- [Task requirements]: Only the line with "PET-OMat-S (machine-learned potential)" and the lines after it, through the end of the material, belong in the answer; repeat them exactly.
---- Supplied entries
Computed values

SevenNet-l3i5 (machine-learned potential) predicts that GaIn5Co4Mn2 [I4/mmm] has a bulk elastic modulus of 107 GPa.

PET-OMAD-S+D3(BJ) (machine-learned potential) gives Mo3S3Se2Te [P3m1] a c44 of 28.49 GPa and a Poisson's ratio ν_H in the Hill approximation of 0.249.

PET-OMat-S (machine-learned potential) predicts that Al2ZnNiCa [I4mm] (remark: without LO-TO splitting) has a highest optical phonon frequency at Γ of 311 cm⁻¹.

r2SCAN0 gives AlInSc2N4 [Cmmm] ((100) biaxial strain, ε = -3%) a theoretical E_g (direct) of 2.847 eV.

In the lab, unstrained SnO2 (rutile, P42/mnm) shows a band gap of 3.7 eV (0 K). HSE06 predicts that rutile SnO2 [P42/mnm] (-3.6% biaxial strain in the (100) plane) has a theoretical band gap of 3.45 eV.

r2SCAN gives Pt2VHf [Imma] a ΔH_f of -0.64 eV atom⁻¹.

PET-OMAD-S (machine-learned potential) gives Pb4PdPt [P4/mmm] a polycrystalline shear modulus in the Voigt-Reuss-Hill approximation of 15.78 GPa, a VRH-averaged elastic modulus E of 43.67 GPa, a c11 of 83.30 GPa, a c12 of 61.01 GPa, a c13 of 44.65 GPa and a c33 of 98.56 GPa.

PET-OMAD-S (machine-learned potential) predicts that AsP3 [R3] has a volume per atom of 18.9 Å^3/atom.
--------
- [Response to the task]:
PET-OMat-S (machine-learned potential) predicts that Al2ZnNiCa [I4mm] (remark: without LO-TO splitting) has a highest optical phonon frequency at Γ of 311 cm⁻¹.

r2SCAN0 gives AlInSc2N4 [Cmmm] ((100) biaxial strain, ε = -3%) a theoretical E_g (direct) of 2.847 eV.

In the lab, unstrained SnO2 (rutile, P42/mnm) shows a band gap of 3.7 eV (0 K). HSE06 predicts that rutile SnO2 [P42/mnm] (-3.6% biaxial strain in the (100) plane) has a theoretical band gap of 3.45 eV.

r2SCAN gives Pt2VHf [Imma] a ΔH_f of -0.64 eV atom⁻¹.

PET-OMAD-S (machine-learned potential) gives Pb4PdPt [P4/mmm] a polycrystalline shear modulus in the Voigt-Reuss-Hill approximation of 15.78 GPa, a VRH-averaged elastic modulus E of 43.67 GPa, a c11 of 83.30 GPa, a c12 of 61.01 GPa, a c13 of 44.65 GPa and a c33 of 98.56 GPa.

PET-OMAD-S (machine-learned potential) predicts that AsP3 [R3] has a volume per atom of 18.9 Å^3/atom.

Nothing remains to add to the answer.